Exercise directions
Every record below, from first to last: print it exactly as shown.

The data
________________

With CCSD(T)//ωB97X-D3(BJ), we obtain for gaseous CaH (name: calcium monohydride) (remark: not checked against measurements) an IE_v of 5.68 eV, a first adiabatic ionization energy of 5.66 eV, a vertical electron affinity of 0.89 eV, an AEA of 0.94 eV and an E(neutral) − E(anion) at the anion's equilibrium geometry of 0.95 eV.

Calculations on gaseous MoF2Cl2 (name: dichlorodifluoromolybdenum) with ωB97M-V//ωB97X-D3(BJ) (remark: not checked against measurements) yield an IE_v of 9.52 eV, a first adiabatic ionization energy of 9.19 eV, a vertical electron affinity of 1.57 eV, an AEA of 2.69 eV and an E(neutral) − E(anion) at the anion's equilibrium geometry of 3.79 eV.

With r2SCAN-D4//ωB97X-D3(BJ), we obtain for gaseous LaBr (name: lanthanum monobromide) (remark: a ground state's spin is unsure; not a one-electron transition, so may not be a spectrum's first strong band) an IE_v of 5.73 eV.

With B2GP-PLYP-D3(BJ)//ωB97X-D3(BJ), we obtain for gaseous AlH(OSiMe3) (name: hydrido(trimethylsiloxo)aluminium) (remark: not checked against measurements) an IE_v of 7.57 eV, an adiabatic ionization energy (rearranged cation) of 6.49 eV, a vertical electron affinity of 0.68 eV, an AEA of 1.10 eV and an E(neutral) − E(anion) at the anion's equilibrium geometry of 1.56 eV.

With r2SCAN-D4//ωB97X-D3(BJ), we obtain for gaseous POBr (name: bromooxophosphorus) (remark: not checked against measurements) an IE_v of 10.65 eV, a first adiabatic ionization energy of 10.45 eV, a vertical electron affinity of 1.28 eV, an AEA of 1.64 eV and an E(neutral) − E(anion) at the anion's equilibrium geometry of 1.86 eV.

Calculations on gaseous NbO (name: niobium monoxide) with r2SCAN-D4//ωB97X-D3(BJ) (remark: not checked against measurements) yield an IE_v of 7.48 eV, a vertical electron affinity of 0.84 eV, an AEA of 0.87 eV and an E(neutral) − E(anion) at the anion's equilibrium geometry of 0.87 eV.

Calculations on gaseous HfF3 (name: hafnium trifluoride) with ωB97M-V//ωB97X-D3(BJ) (remark: not checked against measurements) yield an IE_v of 8.34 eV, a first adiabatic ionization energy of 7.99 eV, a vertical electron affinity of 1.23 eV, an AEA of 1.24 eV and an E(neutral) − E(anion) at the anion's equilibrium geometry of 1.33 eV.

With PBE0-D3(BJ)//ωB97X-D3(BJ), we obtain for gaseous GaH2(NH2) (name: amidodihydridogallium) an IE_v of 9.70 eV.

With ωB97M-V//ωB97X-D3(BJ), we obtain for gaseous AlCl2(hfac) (name: dichloro(hexafluoroacetylacetonato)aluminium) (remark: not checked against measurements) an IE_v of 10.94 eV, a first adiabatic ionization energy of 10.40 eV, a vertical electron affinity of 2.30 eV, an AEA of 2.90 eV and an E(neutral) − E(anion) at the anion's equilibrium geometry of 3.40 eV.

Calculations on gaseous MoCpCl (name: chloro(cyclopentadienyl)molybdenum) with B2GP-PLYP-D3(BJ)//ωB97X-D3(BJ) (remark: not checked against measurements) yield an IE_v of 6.78 eV, a first adiabatic ionization energy of 6.59 eV, a vertical electron affinity of 0.94 eV, an AEA of 0.99 eV and an E(neutral) − E(anion) at the anion's equilibrium geometry of 0.98 eV.

With ωB97M-V//ωB97X-D3(BJ), we obtain for gaseous Zr(OH)2 (name: dihydroxozirconium) (remark: not checked against measurements; a ground state's spin is unsure; not a one-electron transition, so may not be a spectrum's first strong band) an IE_v of 6.29 eV.

With B2GP-PLYP-D3(BJ)//ωB97X-D3(BJ), we obtain for gaseous InCl3(PH3) (name: trichloro(phosphine)indium) (remark: not checked against measurements) an IE_v of 10.80 eV, a vertical electron affinity of 0.37 eV, an adiabatic EA with the anion optimized to a complex of weakly interacting fragments of 1.77 eV and an E(neutral) − E(anion) at the optimised anion geometry (weakly bound fragments) of 3.57 eV.

With r2SCAN-D4//ωB97X-D3(BJ), we obtain for gaseous AlH2(AsH3) (name: (arsine)dihydridoaluminium) (remark: not checked against measurements) an IE_v of 6.89 eV, a first adiabatic ionization energy of 6.14 eV, a vertical electron affinity of 0.43 eV, an AEA of 0.87 eV and an E(neutral) − E(anion) at the anion's equilibrium geometry of 1.16 eV.

With B2GP-PLYP-D3(BJ)//ωB97X-D3(BJ), we obtain for gaseous tfac (name: the neutral radical of the trifluoroacetylacetonato ligand) (remark: not checked against measurements) an IE_v of 10.42 eV, an adiabatic ionization energy (rearranged cation) of 8.84 eV and a vertical electron affinity of 3.26 eV.

Calculations on gaseous SiHMe (name: hydrido(methyl)silicon) with CCSD(T)//ωB97X-D3(BJ) (remark: not checked against measurements) yield an IE_v of 8.80 eV, a first adiabatic ionization energy of 8.39 eV, a vertical electron affinity of 0.62 eV and an E(neutral) − E(anion) at the anion's equilibrium geometry of 0.74 eV.

Calculations on gaseous GaMe(NH3) (name: ammine(methyl)gallium) with B2GP-PLYP-D3(BJ)//ωB97X-D3(BJ) (remark: not checked against measurements) yield an IE_v of 6.94 eV and a first adiabatic ionization energy of 6.60 eV.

________________

Solution
With CCSD(T)//ωB97X-D3(BJ), we obtain for gaseous CaH (name: calcium monohydride) (remark: not checked against measurements) an IE_v of 5.68 eV, a first adiabatic ionization energy of 5.66 eV, a vertical electron affinity of 0.89 eV, an AEA of 0.94 eV and an E(neutral) − E(anion) at the anion's equilibrium geometry of 0.95 eV.

Calculations on gaseous MoF2Cl2 (name: dichlorodifluoromolybdenum) with ωB97M-V//ωB97X-D3(BJ) (remark: not checked against measurements) yield an IE_v of 9.52 eV, a first adiabatic ionization energy of 9.19 eV, a vertical electron affinity of 1.57 eV, an AEA of 2.69 eV and an E(neutral) − E(anion) at the anion's equilibrium geometry of 3.79 eV.

With r2SCAN-D4//ωB97X-D3(BJ), we obtain for gaseous LaBr (name: lanthanum monobromide) (remark: a ground state's spin is unsure; not a one-electron transition, so may not be a spectrum's first strong band) an IE_v of 5.73 eV.

With B2GP-PLYP-D3(BJ)//ωB97X-D3(BJ), we obtain for gaseous AlH(OSiMe3) (name: hydrido(trimethylsiloxo)aluminium) (remark: not checked against measurements) an IE_v of 7.57 eV, an adiabatic ionization energy (rearranged cation) of 6.49 eV, a vertical electron affinity of 0.68 eV, an AEA of 1.10 eV and an E(neutral) − E(anion) at the anion's equilibrium geometry of 1.56 eV.

With r2SCAN-D4//ωB97X-D3(BJ), we obtain for gaseous POBr (name: bromooxophosphorus) (remark: not checked against measurements) an IE_v of 10.65 eV, a first adiabatic ionization energy of 10.45 eV, a vertical electron affinity of 1.28 eV, an AEA of 1.64 eV and an E(neutral) − E(anion) at the anion's equilibrium geometry of 1.86 eV.

Calculations on gaseous NbO (name: niobium monoxide) with r2SCAN-D4//ωB97X-D3(BJ) (remark: not checked against measurements) yield an IE_v of 7.48 eV, a vertical electron affinity of 0.84 eV, an AEA of 0.87 eV and an E(neutral) − E(anion) at the anion's equilibrium geometry of 0.87 eV.

Calculations on gaseous HfF3 (name: hafnium trifluoride) with ωB97M-V//ωB97X-D3(BJ) (remark: not checked against measurements) yield an IE_v of 8.34 eV, a first adiabatic ionization energy of 7.99 eV, a vertical electron affinity of 1.23 eV, an AEA of 1.24 eV and an E(neutral) − E(anion) at the anion's equilibrium geometry of 1.33 eV.

With PBE0-D3(BJ)//ωB97X-D3(BJ), we obtain for gaseous GaH2(NH2) (name: amidodihydridogallium) an IE_v of 9.70 eV.

With ωB97M-V//ωB97X-D3(BJ), we obtain for gaseous AlCl2(hfac) (name: dichloro(hexafluoroacetylacetonato)aluminium) (remark: not checked against measurements) an IE_v of 10.94 eV, a first adiabatic ionization energy of 10.40 eV, a vertical electron affinity of 2.30 eV, an AEA of 2.90 eV and an E(neutral) − E(anion) at the anion's equilibrium geometry of 3.40 eV.

Calculations on gaseous MoCpCl (name: chloro(cyclopentadienyl)molybdenum) with B2GP-PLYP-D3(BJ)//ωB97X-D3(BJ) (remark: not checked against measurements) yield an IE_v of 6.78 eV, a first adiabatic ionization energy of 6.59 eV, a vertical electron affinity of 0.94 eV, an AEA of 0.99 eV and an E(neutral) − E(anion) at the anion's equilibrium geometry of 0.98 eV.

With ωB97M-V//ωB97X-D3(BJ), we obtain for gaseous Zr(OH)2 (name: dihydroxozirconium) (remark: not checked against measurements; a ground state's spin is unsure; not a one-electron transition, so may not be a spectrum's first strong band) an IE_v of 6.29 eV.

With B2GP-PLYP-D3(BJ)//ωB97X-D3(BJ), we obtain for gaseous InCl3(PH3) (name: trichloro(phosphine)indium) (remark: not checked against measurements) an IE_v of 10.80 eV, a vertical electron affinity of 0.37 eV, an adiabatic EA with the anion optimized to a complex of weakly interacting fragments of 1.77 eV and an E(neutral) − E(anion) at the optimised anion geometry (weakly bound fragments) of 3.57 eV.

With r2SCAN-D4//ωB97X-D3(BJ), we obtain for gaseous AlH2(AsH3) (name: (arsine)dihydridoaluminium) (remark: not checked against measurements) an IE_v of 6.89 eV, a first adiabatic ionization energy of 6.14 eV, a vertical electron affinity of 0.43 eV, an AEA of 0.87 eV and an E(neutral) − E(anion) at the anion's equilibrium geometry of 1.16 eV.

With B2GP-PLYP-D3(BJ)//ωB97X-D3(BJ), we obtain for gaseous tfac (name: the neutral radical of the trifluoroacetylacetonato ligand) (remark: not checked against measurements) an IE_v of 10.42 eV, an adiabatic ionization energy (rearranged cation) of 8.84 eV and a vertical electron affinity of 3.26 eV.

Calculations on gaseous SiHMe (name: hydrido(methyl)silicon) with CCSD(T)//ωB97X-D3(BJ) (remark: not checked against measurements) yield an IE_v of 8.80 eV, a first adiabatic ionization energy of 8.39 eV, a vertical electron affinity of 0.62 eV and an E(neutral) − E(anion) at the anion's equilibrium geometry of 0.74 eV.

Calculations on gaseous GaMe(NH3) (name: ammine(methyl)gallium) with B2GP-PLYP-D3(BJ)//ωB97X-D3(BJ) (remark: not checked against measurements) yield an IE_v of 6.94 eV and a first adiabatic ionization energy of 6.60 eV.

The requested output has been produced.